» **Exercise instructions**
Among the lines below, copy exactly those from the one with "O -0.492 3.221 9.086" through the one with "O 0.113 10.821 10.945", counting both ends.

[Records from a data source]
%%
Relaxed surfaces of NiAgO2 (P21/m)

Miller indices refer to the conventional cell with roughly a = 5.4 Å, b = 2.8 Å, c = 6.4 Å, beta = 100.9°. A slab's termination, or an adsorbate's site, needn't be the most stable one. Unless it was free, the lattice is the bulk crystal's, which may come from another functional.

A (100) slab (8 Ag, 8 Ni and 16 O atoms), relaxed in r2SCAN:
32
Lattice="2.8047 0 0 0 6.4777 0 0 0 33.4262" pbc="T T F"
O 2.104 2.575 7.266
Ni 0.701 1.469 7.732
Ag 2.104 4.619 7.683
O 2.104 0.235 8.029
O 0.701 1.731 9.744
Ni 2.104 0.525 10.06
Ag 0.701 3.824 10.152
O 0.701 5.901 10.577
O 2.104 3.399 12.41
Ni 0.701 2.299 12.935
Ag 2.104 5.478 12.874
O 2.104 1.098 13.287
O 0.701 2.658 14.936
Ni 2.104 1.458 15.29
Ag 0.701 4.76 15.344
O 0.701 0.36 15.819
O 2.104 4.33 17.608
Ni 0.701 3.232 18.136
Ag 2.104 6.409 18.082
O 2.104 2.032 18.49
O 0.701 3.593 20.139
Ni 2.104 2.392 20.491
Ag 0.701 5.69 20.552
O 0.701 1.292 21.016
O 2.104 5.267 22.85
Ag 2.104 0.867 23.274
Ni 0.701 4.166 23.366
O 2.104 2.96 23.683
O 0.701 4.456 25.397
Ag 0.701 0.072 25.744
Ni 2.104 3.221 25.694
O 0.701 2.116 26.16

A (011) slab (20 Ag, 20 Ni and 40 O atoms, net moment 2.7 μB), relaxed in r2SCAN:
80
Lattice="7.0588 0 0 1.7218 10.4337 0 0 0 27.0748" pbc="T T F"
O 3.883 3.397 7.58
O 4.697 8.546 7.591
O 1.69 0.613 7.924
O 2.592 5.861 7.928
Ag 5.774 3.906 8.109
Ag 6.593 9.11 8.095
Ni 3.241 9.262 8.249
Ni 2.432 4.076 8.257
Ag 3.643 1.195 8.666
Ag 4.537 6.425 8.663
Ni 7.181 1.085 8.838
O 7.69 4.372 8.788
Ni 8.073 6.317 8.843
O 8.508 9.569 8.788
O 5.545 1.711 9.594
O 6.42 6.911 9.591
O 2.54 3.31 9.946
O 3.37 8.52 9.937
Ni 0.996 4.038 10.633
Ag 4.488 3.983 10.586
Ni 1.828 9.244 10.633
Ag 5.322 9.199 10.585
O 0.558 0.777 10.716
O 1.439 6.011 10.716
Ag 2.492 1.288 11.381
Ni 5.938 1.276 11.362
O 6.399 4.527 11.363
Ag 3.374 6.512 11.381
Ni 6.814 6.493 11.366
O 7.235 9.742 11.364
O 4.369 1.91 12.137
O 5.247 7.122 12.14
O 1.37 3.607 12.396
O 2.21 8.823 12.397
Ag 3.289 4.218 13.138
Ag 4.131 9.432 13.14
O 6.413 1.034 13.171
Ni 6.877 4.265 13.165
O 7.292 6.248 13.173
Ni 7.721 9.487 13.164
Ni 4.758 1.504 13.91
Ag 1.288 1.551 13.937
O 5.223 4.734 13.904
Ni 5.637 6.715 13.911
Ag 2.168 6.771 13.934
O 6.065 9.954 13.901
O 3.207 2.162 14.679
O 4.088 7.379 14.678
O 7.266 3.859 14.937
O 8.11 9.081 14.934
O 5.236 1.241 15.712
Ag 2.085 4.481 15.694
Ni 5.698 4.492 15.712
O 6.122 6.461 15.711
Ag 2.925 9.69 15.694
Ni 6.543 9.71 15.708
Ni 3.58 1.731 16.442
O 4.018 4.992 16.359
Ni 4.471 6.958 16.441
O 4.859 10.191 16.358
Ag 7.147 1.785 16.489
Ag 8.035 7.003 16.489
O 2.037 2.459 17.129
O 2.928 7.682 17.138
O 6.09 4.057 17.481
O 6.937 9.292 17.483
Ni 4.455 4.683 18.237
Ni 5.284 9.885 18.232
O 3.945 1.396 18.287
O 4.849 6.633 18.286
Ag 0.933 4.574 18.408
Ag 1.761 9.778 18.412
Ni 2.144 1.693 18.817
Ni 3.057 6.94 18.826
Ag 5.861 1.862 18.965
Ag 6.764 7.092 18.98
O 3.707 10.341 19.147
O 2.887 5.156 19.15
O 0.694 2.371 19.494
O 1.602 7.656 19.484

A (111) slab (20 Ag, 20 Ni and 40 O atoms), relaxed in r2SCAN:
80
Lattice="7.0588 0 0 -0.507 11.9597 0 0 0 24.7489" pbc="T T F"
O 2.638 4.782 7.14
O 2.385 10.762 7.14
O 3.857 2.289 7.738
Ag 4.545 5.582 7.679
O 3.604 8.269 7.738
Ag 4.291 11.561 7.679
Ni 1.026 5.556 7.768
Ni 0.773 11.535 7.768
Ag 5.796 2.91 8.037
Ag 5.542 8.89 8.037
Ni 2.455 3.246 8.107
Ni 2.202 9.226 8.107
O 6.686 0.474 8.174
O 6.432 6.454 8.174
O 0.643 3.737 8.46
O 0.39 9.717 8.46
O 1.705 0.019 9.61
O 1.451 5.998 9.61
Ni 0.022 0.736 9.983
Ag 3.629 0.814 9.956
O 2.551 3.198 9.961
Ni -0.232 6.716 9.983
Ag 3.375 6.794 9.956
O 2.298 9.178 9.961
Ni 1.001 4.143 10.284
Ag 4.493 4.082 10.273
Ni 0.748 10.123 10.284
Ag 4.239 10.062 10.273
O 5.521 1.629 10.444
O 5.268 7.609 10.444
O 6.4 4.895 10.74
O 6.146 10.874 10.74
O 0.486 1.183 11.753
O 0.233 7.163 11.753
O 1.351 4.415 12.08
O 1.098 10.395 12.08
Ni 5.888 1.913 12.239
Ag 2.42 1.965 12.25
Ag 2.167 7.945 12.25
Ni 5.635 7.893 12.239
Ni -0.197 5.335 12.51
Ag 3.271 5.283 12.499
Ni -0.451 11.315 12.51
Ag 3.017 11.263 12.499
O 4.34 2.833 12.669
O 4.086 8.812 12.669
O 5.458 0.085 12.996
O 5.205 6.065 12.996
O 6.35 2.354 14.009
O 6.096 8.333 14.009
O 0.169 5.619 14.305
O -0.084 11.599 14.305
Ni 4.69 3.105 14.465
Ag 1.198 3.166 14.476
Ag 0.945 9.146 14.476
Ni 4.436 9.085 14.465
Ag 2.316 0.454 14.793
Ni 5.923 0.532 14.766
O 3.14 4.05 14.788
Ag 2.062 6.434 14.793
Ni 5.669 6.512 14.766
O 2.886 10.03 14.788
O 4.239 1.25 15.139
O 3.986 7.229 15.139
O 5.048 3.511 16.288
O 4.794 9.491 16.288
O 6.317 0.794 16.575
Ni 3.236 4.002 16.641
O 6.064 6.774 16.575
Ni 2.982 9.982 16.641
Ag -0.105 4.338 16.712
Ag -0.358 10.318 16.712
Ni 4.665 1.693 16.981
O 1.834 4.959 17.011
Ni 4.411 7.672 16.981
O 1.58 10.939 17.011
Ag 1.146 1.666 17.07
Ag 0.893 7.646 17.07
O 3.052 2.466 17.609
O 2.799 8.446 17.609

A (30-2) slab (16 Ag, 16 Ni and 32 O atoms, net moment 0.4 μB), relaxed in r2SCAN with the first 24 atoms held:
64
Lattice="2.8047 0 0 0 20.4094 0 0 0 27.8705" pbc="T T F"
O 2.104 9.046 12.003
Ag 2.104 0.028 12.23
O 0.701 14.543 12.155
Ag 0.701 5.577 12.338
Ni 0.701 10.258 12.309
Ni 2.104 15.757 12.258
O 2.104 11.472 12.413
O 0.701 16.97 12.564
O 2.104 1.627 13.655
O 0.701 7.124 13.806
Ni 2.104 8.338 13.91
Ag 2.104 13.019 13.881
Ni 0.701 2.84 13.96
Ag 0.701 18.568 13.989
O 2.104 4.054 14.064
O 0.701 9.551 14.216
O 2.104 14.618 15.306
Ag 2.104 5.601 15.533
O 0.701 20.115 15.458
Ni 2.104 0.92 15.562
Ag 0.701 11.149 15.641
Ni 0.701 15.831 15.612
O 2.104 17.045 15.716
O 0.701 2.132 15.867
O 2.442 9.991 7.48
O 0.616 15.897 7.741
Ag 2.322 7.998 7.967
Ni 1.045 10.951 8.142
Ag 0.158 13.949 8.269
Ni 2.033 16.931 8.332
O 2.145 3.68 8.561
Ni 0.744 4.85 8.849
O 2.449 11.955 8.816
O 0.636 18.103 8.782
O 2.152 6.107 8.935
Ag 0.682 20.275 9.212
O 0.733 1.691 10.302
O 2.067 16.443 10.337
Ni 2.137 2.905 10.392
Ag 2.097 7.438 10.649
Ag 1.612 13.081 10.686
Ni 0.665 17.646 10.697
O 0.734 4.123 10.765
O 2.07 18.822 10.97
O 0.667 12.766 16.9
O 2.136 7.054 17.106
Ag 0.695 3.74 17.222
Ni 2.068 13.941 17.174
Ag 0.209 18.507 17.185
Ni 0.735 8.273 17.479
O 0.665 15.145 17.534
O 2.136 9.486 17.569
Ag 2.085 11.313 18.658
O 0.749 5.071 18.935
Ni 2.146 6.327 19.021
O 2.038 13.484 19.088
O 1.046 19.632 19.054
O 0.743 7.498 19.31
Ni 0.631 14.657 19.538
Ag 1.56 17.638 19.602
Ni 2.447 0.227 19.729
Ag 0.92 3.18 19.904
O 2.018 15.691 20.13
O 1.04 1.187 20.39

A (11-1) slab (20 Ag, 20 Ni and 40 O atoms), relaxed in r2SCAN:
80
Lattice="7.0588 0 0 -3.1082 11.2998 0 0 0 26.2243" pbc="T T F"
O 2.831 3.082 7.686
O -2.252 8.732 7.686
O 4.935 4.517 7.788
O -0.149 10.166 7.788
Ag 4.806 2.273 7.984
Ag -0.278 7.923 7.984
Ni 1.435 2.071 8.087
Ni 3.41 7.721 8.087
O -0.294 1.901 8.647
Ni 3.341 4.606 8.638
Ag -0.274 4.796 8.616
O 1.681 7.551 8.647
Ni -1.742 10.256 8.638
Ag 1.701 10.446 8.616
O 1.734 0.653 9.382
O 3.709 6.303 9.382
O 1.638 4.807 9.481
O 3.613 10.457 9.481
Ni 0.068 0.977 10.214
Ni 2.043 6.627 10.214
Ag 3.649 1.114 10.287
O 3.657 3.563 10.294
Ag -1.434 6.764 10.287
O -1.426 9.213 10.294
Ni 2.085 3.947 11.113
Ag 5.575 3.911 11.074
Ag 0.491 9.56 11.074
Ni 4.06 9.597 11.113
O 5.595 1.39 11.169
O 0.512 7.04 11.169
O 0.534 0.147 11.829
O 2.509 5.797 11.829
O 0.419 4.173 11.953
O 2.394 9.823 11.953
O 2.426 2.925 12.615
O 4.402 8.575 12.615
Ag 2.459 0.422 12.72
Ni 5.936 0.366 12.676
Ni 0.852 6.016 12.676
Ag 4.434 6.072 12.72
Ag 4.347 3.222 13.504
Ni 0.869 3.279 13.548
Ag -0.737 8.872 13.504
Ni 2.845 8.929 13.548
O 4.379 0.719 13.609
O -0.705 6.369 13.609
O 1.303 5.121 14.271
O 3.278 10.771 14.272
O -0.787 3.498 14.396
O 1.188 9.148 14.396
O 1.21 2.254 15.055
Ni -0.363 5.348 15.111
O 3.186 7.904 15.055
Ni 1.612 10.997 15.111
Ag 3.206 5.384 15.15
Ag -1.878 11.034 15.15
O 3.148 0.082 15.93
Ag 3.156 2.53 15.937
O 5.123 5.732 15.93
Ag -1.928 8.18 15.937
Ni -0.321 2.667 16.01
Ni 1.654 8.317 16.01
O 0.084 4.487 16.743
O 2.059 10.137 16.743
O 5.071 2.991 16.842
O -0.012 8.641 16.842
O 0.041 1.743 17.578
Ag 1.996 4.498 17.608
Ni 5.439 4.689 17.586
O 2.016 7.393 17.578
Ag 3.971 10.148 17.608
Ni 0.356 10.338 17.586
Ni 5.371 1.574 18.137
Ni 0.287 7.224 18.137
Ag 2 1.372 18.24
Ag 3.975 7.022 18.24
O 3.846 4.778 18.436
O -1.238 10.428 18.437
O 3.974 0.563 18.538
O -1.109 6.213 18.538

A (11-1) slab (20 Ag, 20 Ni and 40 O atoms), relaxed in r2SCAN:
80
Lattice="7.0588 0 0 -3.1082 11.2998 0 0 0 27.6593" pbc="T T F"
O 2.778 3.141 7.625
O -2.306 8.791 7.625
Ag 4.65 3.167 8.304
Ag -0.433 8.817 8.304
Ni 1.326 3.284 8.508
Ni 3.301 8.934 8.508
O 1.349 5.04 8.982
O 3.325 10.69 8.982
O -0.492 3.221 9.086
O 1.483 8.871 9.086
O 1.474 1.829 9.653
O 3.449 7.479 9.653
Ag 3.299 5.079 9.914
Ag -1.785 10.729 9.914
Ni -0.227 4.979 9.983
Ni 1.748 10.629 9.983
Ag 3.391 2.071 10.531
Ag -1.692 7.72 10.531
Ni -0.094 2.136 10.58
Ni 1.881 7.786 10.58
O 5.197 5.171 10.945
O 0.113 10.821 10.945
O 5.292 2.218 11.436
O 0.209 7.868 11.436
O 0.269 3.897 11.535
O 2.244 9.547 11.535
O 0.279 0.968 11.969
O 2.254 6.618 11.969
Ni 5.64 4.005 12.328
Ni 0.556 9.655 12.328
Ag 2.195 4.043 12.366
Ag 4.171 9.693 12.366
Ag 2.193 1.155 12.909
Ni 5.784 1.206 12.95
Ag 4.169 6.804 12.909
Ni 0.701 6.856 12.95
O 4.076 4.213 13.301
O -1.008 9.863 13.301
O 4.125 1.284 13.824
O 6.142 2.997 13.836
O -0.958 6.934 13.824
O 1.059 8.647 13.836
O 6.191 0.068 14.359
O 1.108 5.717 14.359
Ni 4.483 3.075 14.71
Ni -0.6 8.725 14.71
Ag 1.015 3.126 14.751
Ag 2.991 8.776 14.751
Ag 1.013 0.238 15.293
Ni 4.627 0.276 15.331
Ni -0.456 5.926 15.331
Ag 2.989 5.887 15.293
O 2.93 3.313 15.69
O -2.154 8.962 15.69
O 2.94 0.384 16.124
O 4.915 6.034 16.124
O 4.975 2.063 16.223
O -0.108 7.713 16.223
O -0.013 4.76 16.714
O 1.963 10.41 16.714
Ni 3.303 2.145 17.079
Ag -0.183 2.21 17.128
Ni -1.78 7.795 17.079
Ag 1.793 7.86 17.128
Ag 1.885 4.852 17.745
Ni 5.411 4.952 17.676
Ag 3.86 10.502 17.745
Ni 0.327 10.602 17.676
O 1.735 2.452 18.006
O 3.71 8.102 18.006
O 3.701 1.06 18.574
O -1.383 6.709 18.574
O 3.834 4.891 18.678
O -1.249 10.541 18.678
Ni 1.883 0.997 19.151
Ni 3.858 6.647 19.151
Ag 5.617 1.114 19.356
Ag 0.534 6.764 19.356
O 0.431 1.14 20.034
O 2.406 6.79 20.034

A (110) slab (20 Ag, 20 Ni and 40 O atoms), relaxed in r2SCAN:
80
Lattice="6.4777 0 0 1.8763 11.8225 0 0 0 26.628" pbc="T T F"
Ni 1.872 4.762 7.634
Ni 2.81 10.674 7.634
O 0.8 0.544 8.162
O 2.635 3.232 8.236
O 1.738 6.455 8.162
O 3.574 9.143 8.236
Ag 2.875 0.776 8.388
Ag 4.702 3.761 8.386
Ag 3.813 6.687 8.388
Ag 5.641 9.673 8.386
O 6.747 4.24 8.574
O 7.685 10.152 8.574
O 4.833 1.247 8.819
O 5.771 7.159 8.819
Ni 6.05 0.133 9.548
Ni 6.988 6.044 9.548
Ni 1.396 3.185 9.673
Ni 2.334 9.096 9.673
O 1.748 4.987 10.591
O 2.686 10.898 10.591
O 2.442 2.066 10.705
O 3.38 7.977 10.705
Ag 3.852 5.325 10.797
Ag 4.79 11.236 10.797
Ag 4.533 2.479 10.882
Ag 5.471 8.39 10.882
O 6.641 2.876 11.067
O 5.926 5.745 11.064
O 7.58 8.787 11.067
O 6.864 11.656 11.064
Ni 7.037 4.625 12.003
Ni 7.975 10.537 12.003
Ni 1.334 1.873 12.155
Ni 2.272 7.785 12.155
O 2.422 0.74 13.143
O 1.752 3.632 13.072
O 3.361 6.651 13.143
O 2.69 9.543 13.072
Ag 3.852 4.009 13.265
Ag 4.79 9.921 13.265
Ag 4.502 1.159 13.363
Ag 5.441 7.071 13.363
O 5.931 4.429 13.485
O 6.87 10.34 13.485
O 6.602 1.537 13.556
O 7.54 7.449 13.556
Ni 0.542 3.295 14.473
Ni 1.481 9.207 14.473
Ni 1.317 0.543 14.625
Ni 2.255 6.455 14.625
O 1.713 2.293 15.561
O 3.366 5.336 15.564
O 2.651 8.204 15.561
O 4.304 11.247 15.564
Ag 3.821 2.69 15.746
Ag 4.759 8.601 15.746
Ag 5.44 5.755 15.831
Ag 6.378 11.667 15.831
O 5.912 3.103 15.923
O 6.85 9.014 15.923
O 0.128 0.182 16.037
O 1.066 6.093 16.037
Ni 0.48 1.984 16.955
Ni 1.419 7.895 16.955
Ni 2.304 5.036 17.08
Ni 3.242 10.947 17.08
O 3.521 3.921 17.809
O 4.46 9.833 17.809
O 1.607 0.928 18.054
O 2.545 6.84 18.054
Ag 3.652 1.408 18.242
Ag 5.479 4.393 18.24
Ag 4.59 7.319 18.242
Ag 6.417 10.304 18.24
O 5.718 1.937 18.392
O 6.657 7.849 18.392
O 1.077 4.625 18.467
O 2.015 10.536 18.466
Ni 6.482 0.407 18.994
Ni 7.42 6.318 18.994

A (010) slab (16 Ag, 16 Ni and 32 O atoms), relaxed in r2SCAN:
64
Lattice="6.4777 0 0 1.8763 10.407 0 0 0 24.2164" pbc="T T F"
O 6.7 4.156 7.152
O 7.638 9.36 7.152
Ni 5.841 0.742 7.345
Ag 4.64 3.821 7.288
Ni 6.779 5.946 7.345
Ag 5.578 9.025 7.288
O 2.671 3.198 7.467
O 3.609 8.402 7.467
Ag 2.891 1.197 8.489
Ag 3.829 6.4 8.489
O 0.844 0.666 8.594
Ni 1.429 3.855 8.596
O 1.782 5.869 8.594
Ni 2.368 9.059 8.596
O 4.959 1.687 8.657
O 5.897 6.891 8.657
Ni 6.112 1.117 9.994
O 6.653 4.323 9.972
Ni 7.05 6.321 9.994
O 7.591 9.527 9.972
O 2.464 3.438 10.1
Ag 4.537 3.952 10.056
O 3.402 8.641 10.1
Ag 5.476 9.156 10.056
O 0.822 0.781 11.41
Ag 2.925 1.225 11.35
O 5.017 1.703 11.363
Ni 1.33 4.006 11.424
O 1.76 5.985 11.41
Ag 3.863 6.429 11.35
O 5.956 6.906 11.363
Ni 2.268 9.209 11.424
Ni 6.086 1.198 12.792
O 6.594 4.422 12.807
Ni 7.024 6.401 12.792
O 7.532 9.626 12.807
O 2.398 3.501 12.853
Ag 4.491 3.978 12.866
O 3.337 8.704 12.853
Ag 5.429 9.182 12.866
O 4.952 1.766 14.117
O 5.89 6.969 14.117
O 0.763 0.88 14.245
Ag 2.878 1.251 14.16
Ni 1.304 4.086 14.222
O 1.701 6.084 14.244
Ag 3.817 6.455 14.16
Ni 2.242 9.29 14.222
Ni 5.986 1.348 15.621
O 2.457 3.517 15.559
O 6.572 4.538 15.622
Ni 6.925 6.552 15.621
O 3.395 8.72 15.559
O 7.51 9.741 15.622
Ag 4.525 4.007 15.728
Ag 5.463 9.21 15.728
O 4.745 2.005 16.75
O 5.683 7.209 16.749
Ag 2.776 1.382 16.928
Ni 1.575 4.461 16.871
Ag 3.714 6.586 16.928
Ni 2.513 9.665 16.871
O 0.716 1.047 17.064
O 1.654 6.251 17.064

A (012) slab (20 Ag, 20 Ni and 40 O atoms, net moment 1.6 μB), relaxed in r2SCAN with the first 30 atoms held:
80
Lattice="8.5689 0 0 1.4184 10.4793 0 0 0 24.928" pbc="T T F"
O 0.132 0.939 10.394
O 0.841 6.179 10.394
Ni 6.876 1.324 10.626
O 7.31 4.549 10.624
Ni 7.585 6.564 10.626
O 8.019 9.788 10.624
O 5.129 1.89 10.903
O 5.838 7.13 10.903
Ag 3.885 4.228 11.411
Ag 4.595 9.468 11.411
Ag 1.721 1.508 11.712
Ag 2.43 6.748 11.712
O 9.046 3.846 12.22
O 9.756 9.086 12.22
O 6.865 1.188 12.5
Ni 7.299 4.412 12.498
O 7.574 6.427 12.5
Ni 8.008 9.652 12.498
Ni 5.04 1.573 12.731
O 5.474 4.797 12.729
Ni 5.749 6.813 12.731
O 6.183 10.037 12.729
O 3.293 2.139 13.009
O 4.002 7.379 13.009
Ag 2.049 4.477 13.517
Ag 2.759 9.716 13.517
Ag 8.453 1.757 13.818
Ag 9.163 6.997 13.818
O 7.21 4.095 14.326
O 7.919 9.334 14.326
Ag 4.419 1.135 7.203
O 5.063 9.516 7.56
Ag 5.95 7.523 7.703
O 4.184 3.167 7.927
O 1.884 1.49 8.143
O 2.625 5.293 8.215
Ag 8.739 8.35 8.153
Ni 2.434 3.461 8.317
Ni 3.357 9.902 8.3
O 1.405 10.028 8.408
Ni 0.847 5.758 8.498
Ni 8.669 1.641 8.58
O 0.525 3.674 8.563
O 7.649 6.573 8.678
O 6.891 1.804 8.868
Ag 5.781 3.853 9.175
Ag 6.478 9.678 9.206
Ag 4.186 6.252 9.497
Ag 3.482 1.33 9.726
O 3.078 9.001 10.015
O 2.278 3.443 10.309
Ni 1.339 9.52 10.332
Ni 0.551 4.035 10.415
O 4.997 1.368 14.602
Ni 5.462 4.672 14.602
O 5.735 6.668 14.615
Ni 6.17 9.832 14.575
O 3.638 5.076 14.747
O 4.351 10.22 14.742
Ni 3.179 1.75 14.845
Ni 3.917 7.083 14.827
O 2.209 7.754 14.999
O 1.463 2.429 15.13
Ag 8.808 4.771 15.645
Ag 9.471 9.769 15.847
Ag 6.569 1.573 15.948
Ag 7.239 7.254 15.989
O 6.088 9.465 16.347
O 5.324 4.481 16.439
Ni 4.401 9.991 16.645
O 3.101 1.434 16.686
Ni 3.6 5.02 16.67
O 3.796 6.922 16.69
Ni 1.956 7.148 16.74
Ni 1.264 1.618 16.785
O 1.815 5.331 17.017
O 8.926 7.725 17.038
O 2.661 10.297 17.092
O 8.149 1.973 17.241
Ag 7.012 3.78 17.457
%%
» **Finished task**
O -0.492 3.221 9.086
O 1.483 8.871 9.086
O 1.474 1.829 9.653
O 3.449 7.479 9.653
Ag 3.299 5.079 9.914
Ag -1.785 10.729 9.914
Ni -0.227 4.979 9.983
Ni 1.748 10.629 9.983
Ag 3.391 2.071 10.531
Ag -1.692 7.72 10.531
Ni -0.094 2.136 10.58
Ni 1.881 7.786 10.58
O 5.197 5.171 10.945
O 0.113 10.821 10.945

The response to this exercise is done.